TASK DETAILS |
What is the number of lines in these entries that include "cell"? Write that number and no other text.

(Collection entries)
◆ ◆ ◆ ◆ ◆
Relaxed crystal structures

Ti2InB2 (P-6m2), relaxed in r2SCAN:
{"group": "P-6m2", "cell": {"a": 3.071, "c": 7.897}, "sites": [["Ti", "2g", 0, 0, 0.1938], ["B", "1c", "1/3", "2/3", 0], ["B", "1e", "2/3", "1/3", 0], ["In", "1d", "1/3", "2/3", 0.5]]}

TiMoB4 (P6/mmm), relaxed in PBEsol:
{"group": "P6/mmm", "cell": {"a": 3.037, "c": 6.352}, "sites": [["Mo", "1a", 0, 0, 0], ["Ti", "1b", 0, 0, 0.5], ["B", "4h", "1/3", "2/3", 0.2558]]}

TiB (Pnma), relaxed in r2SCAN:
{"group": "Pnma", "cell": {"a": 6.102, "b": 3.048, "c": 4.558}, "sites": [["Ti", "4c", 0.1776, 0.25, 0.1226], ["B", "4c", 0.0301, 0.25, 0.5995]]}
◆ ◆ ◆ ◆ ◆
SOLVED PROBLEM |
3